## What is being asked
For every line in the entries that contains "r²SCAN", show the whole line.

## Entries provided
A (001) film of RuFeIr3 (about 10 Å thick (on the ordered crystal's own axes), with Pd for the outermost Ir) was studied in r2SCAN (remark: doubtful), where its density of states within about 0.2 eV of the Fermi level equals 1.074 states/eV per atom, its spin polarisation near the Fermi level equals -5.33 % and its largest spin moment on one atom equals 3.037 μB.
The (100) surface of CaPtPdGa₂ [P4/nmm, No. 129] (6.1 Å film) was studied in HSE06 (remark: doubtful), where its density of states within about 0.2 eV of the Fermi level equals 0.294 states/eV per atom.
A (10-10) film of MgCu₃Zn₂ (about 11 Å thick) was studied in PBEsol, where its density of states within about 0.2 eV of the Fermi level equals 0.368 states/eV per atom.
Within PBEsol, a (0001) film of Ti2VMo2 (about 14 Å thick (on the ordered crystal's own axes), with Hf for the outermost Ti) is found to have a density of states within about 0.2 eV of the Fermi level of 1.147 states/eV per atom.
The (112̄0) surface of Zr₃Ta₂AlC₂ [P3m1, No. 156] (7.9 Å film) was studied in r²SCAN+SOC, where its density of states within about 0.2 eV of the Fermi level equals 0.660 states/eV per atom.
The (001) surface of NbPtAu [Cmcm] (11.6 Å film) was studied in PBEsol, where its density of states within about 0.2 eV of the Fermi level equals 0.875 states/eV per atom.
Within PBEsol, Au₃Ag₂ [I4/mmm, No. 139] (remark: doubtful) is found to have a density of states within about 0.2 eV of the Fermi level of 0.302 states/eV per atom.
Ta₂WB₂ [P4/mbm, No. 127] was studied in HSE06, where its density of states within about 0.2 eV of the Fermi level equals 0.179 states/eV per atom.
The (110) surface of Ta3Ag2 [I4/mmm] (4.7 Å film) was studied in r²SCAN+SOC (remark: doubtful), where its density of states within about 0.2 eV of the Fermi level equals 0.693 states/eV per atom.
The (101) surface of CoSn₄ [P4/nbm, No. 125] (8.3 Å film) was studied in HSE06, where its density of states within about 0.2 eV of the Fermi level equals 0.378 states/eV per atom.
TiNiCu₂ [P4/nmm, No. 129] was studied in LDA, where its density of states within about 0.2 eV of the Fermi level equals 0.517 states/eV per atom.
ScAuGa [P6₃/mmc, No. 194] was studied in PBEsol, where its density of states within about 0.2 eV of the Fermi level equals 0.684 states/eV per atom, its shear modulus (Hill average) equals 52.09 GPa, its Young's modulus (Hill average) equals 135.1 GPa, its elastic constant C11 equals 231.0 GPa, its elastic constant C12 equals 99.92 GPa and its elastic constant C13 equals 75.43 GPa.
Within r2SCAN, the (010) surface of Ca₃Al₂Si₂ [Immm, No. 71] (6.7 Å film) is found to have a density of states within about 0.2 eV of the Fermi level of 0.520 states/eV per atom.
The (101̄1) surface of Ca₄Ag₂Ga [R3̄m, No. 166] (8.8 Å film) was studied in r²SCAN+rVV10, where its density of states within about 0.2 eV of the Fermi level equals 0.499 states/eV per atom.
Within MS0, a (001) film of Y2NiSi2 (about 9 Å thick (on the ordered crystal's own axes), with Lu for the outermost Y) is found to have a density of states within about 0.2 eV of the Fermi level of 0.377 states/eV per atom.
Within PBEsol, the (110) surface of MgZr₃Ti₂ [P4/mmm, No. 123] (6.4 Å film) is found to have a density of states within about 0.2 eV of the Fermi level of 1.575 states/eV per atom.
Within r2SCAN, the (10-11) surface of V7Co6 [R-3m] (8.0 Å film) is found to have a density of states within about 0.2 eV of the Fermi level of 1.369 states/eV per atom.
HfTaGe [I4/mmm, No. 139] was studied in WC, where its density of states within about 0.2 eV of the Fermi level equals 0.432 states/eV per atom.
Within HSE03, the (010) surface of Hf₂S₃ [C2/m, No. 12] (5.3 Å film) is found to have a density of states within about 0.2 eV of the Fermi level of 0.298 states/eV per atom.
Within HSE12s, the (112̄0) surface of MgLaNi₂Ga₂ [P3̄m1, No. 164] (6.3 Å film) is found to have a density of states within about 0.2 eV of the Fermi level of 0.703 states/eV per atom.
The (112̄0) surface of Sr₂PdCuAs₂ [P6̄m2, No. 187] (8.4 Å film) was studied in r2SCAN, where its density of states within about 0.2 eV of the Fermi level equals 0.489 states/eV per atom.
The (100) surface of WRhPt [I4mm] (4.1 Å film) was studied in PBEsol, where its density of states within about 0.2 eV of the Fermi level equals 1.053 states/eV per atom.
The (001) surface of ScIrGa [Pnma] (15.0 Å film) was studied in HSE06, where its density of states within about 0.2 eV of the Fermi level equals 0.415 states/eV per atom.
YScMn₂CSi₂ [Cm, No. 8] was studied in HSE06, where its density of states within about 0.2 eV of the Fermi level equals 0.447 states/eV per atom, its spin polarisation near the Fermi level equals 17.48 % and its largest spin moment on one atom equals 2.682 μB.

## Final answer
The (112̄0) surface of Zr₃Ta₂AlC₂ [P3m1, No. 156] (7.9 Å film) was studied in r²SCAN+SOC, where its density of states within about 0.2 eV of the Fermi level equals 0.660 states/eV per atom.
The (110) surface of Ta3Ag2 [I4/mmm] (4.7 Å film) was studied in r²SCAN+SOC (remark: doubtful), where its density of states within about 0.2 eV of the Fermi level equals 0.693 states/eV per atom.
The (101̄1) surface of Ca₄Ag₂Ga [R3̄m, No. 166] (8.8 Å film) was studied in r²SCAN+rVV10, where its density of states within about 0.2 eV of the Fermi level equals 0.499 states/eV per atom.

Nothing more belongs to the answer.